_Required work_:
Two lines in the listing below mark the span: one contains "r²SCAN run on Dy2Fe14Al3" and one contains "HSE06+D3 run on". Reproduce both of them and everything between, exactly.

_Source material_:
DFT results

r²SCAN run on Dy2Fe14Al3 [R3m, No. 160] (remark: 4f moments left out) finished: magnetization M = 1.81 μB/atom
HSE06+D3 run on defect chalcopyrite CdAl2Te4 [I-4] finished: magnetization M = 0.00 μB/atom
r2SCAN+U+rVV10 run on rhodium(III) bromide [P63/mcm, No. 193] finished: magnetization M = 0.00 μB/atom
r²SCAN run on HfTiIr6 [P4/mmm, No. 123] finished: magnetization M = 0.00 μB/atom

_Exercise result_:
r²SCAN run on Dy2Fe14Al3 [R3m, No. 160] (remark: 4f moments left out) finished: magnetization M = 1.81 μB/atom
HSE06+D3 run on defect chalcopyrite CdAl2Te4 [I-4] finished: magnetization M = 0.00 μB/atom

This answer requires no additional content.